◆ The task ◆
Starting at the first line, copy the data below through to the end, exactly.

◆ Dataset excerpt ◆
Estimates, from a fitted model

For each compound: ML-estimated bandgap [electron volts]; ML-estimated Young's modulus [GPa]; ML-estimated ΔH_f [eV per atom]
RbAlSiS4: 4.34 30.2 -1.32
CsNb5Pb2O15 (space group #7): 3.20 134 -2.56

◆ Problem solution ◆
Estimates, from a fitted model

For each compound: ML-estimated bandgap [electron volts]; ML-estimated Young's modulus [GPa]; ML-estimated ΔH_f [eV per atom]
RbAlSiS4: 4.34 30.2 -1.32
CsNb5Pb2O15 (space group #7): 3.20 134 -2.56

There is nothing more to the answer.